### What needs to be done
Restate word for word the span that opens with the line containing "23. CdZnTe2 [P-4m2], neutral" and closes with the final line of the data; give only those lines.

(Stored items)
━━━━━━

DFT results

1. Ru (elemental ruthenium) [R3̄m, No. 166], neutral vacancy (V_Ru) (site 2 of 2), 36-atom simulation cell: r2SCAN meta-GGA average outward displacement of the defect's nearest neighbors -0.006 angstrom, max. displacement of host atoms 0.053 angstrom
2. YZr₅Zn₆ [Immm, No. 71], neutral Zr vacancy (V_Zr) (site 1 of 3), 24-atom simulation cell: r2SCAN meta-GGA average outward displacement of the defect's nearest neighbors -0.175 angstrom, max. displacement of host atoms 0.221 angstrom
3. MnWN₂ [P6₃/mmc, No. 194], neutral W vacancy (V_W), 32-atom simulation cell: GGA-PBEsol average outward displacement of the defect's nearest neighbors 0.058 angstrom, max. displacement of host atoms 0.278 angstrom
4. InGa3Al3Sb7 [P1], neutral Sb vacancy (site 4 of 7), 28-atom cell: r2SCAN meta-GGA average outward displacement of the defect's nearest neighbors -0.377 angstrom, max. displacement of host atoms 1.044 angstrom
5. W4MoGe5Si5 [Cm], neutral Si vacancy (site 3 of 5), 30-atom cell: r2SCAN meta-GGA average outward displacement of the defect's nearest neighbors -0.024 angstrom, max. displacement of host atoms 0.223 angstrom
6. YCu₄P₂ [P4₂/mnm, No. 136], neutral Y vacancy (V_Y), 28-atom simulation cell: r2SCAN meta-GGA average outward displacement of the defect's nearest neighbors -0.015 angstrom, max. displacement of host atoms 0.046 angstrom
7. InGa₆As₇ [R3m, No. 160], neutral Ga vacancy (V_Ga) (site 4 of 6), 42-atom simulation cell: r2SCAN meta-GGA average outward displacement of the defect's nearest neighbors -0.157 angstrom, max. displacement of host atoms 0.215 angstrom
8. ordered MoGe₀.₇₅Si₁.₂₅ [P4mm, No. 99], neutral Si vacancy (V_Si) (site 2 of 5), 48-atom simulation cell: r2SCAN meta-GGA average outward displacement of the defect's nearest neighbors -0.019 angstrom, max. displacement of host atoms 0.164 angstrom
9. HfZrTiTe₆ [P3m1, No. 156], neutral Te vacancy (V_Te) (site 1 of 6), 36-atom simulation cell: r²SCAN+D3(BJ) average outward displacement of the defect's nearest neighbors 0.027 angstrom, max. displacement of host atoms 0.035 angstrom
10. Ca₃NbN₃ [Cmcm, No. 63], neutral Ca vacancy (V_Ca) (4-fold site), 28-atom simulation cell: r2SCAN meta-GGA average outward displacement of the defect's nearest neighbors 0.201 angstrom, max. displacement of host atoms 0.352 angstrom
11. Y₆RuGa₂ [P31m, No. 157], neutral Y vacancy (V_Y) (12-fold site), 27-atom simulation cell: r2SCAN meta-GGA average outward displacement of the defect's nearest neighbors -0.051 angstrom, max. displacement of host atoms 0.749 angstrom
12. HfCrCo [Amm2], neutral Cr vacancy (next to 2 Co, 4 Cr and 6 Hf), 36-atom cell: r2SCAN meta-GGA average outward displacement of the defect's nearest neighbors 0.001 angstrom, max. displacement of host atoms 0.233 angstrom
13. Hf₂Zr₂TaSe₁₀ [P3̄m1, No. 164], neutral antisite Ta on the Zr sublattice (Ta_Zr), 45-atom simulation cell: r²SCAN+D3(BJ) average outward displacement of the defect's nearest neighbors -0.066 angstrom, max. displacement of host atoms 0.072 angstrom
14. La₄N₂O₃ [C2/m, No. 12], neutral La vacancy (V_La) (6-fold site), 45-atom simulation cell: r2SCAN meta-GGA average outward displacement of the defect's nearest neighbors 0.317 angstrom, max. displacement of host atoms 0.384 angstrom
15. Cs₂MoBr₆ [Fm3̄m, No. 225], neutral Br vacancy (V_Br), 36-atom simulation cell: r2SCAN meta-GGA average outward displacement of the defect's nearest neighbors 0.278 angstrom, max. displacement of host atoms 0.278 angstrom
16. ScCoPdAl [F4̄3m, No. 216], neutral antisite Co on the Al sublattice (Co_Al), 32-atom simulation cell: r2SCAN meta-GGA average outward displacement of the defect's nearest neighbors 0.010 angstrom, max. displacement of host atoms 0.033 angstrom
17. Tl₂SnTe₅ [Fmmm, No. 69], neutral antisite Te on the Tl sublattice (Te_Tl) (next to 12 Te and 2 Tl), 32-atom simulation cell: r2SCAN meta-GGA average outward displacement of the defect's nearest neighbors -0.066 angstrom, max. displacement of host atoms 1.131 angstrom
18. MgPb₃S₄ [R3̄m, No. 166], neutral S vacancy (V_S) (next to 6 Pb), 32-atom simulation cell: r2SCAN meta-GGA average outward displacement of the defect's nearest neighbors -0.089 angstrom, max. displacement of host atoms 0.095 angstrom
19. Ca₂Zn₇Ga [P4̄m2, No. 115], neutral Ca vacancy (V_Ca), 30-atom simulation cell: r2SCAN meta-GGA average outward displacement of the defect's nearest neighbors -0.010 angstrom, max. displacement of host atoms 0.131 angstrom
20. MnNi2Zn [Fm-3m], neutral Ni vacancy, 32-atom cell: r2SCAN meta-GGA average outward displacement of the defect's nearest neighbors -0.082 angstrom, max. displacement of host atoms 0.101 angstrom
21. CrPt₄ [C2/m, No. 12], neutral Pt vacancy (V_Pt) (site 2 of 2), 30-atom simulation cell: GGA-PBEsol average outward displacement of the defect's nearest neighbors -0.052 angstrom, max. displacement of host atoms 0.098 angstrom
22. AlBrI2 [Cm], neutral I-on-Br antisite, 36-atom cell: HSE06+D3 average outward displacement of the defect's nearest neighbors 0.034 angstrom, max. displacement of host atoms 0.059 angstrom
23. CdZnTe2 [P-4m2], neutral Cd-on-Te antisite (next to 4 Cd), 32-atom cell: r2SCAN meta-GGA average outward displacement of the defect's nearest neighbors 0.000 angstrom, max. displacement of host atoms 0.094 angstrom
24. MgPtAu₆ [C2/m, No. 12], neutral antisite Au on the Pt sublattice (Au_Pt), 32-atom simulation cell: r2SCAN meta-GGA average outward displacement of the defect's nearest neighbors 0.028 angstrom, max. displacement of host atoms 0.059 angstrom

━━━━━━

### Answer space
23. CdZnTe2 [P-4m2], neutral Cd-on-Te antisite (next to 4 Cd), 32-atom cell: r2SCAN meta-GGA average outward displacement of the defect's nearest neighbors 0.000 angstrom, max. displacement of host atoms 0.094 angstrom
24. MgPtAu₆ [C2/m, No. 12], neutral antisite Au on the Pt sublattice (Au_Pt), 32-atom simulation cell: r2SCAN meta-GGA average outward displacement of the defect's nearest neighbors 0.028 angstrom, max. displacement of host atoms 0.059 angstrom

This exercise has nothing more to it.